YOUR ASSIGNMENT → Set the data down again so that every line matches exactly.

SUPPLIED MATERIAL →
• • • • •
| crystal | symmetry | theory | permittivity at 633 nm (ε2) |
|---|---|---|---|
| ScGaZn | Cmcm | ML-r²SCAN | 20.6 |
• • • • •
SOLUTION BELOW →
| crystal | symmetry | theory | permittivity at 633 nm (ε2) |
|---|---|---|---|
| ScGaZn | Cmcm | ML-r²SCAN | 20.6 |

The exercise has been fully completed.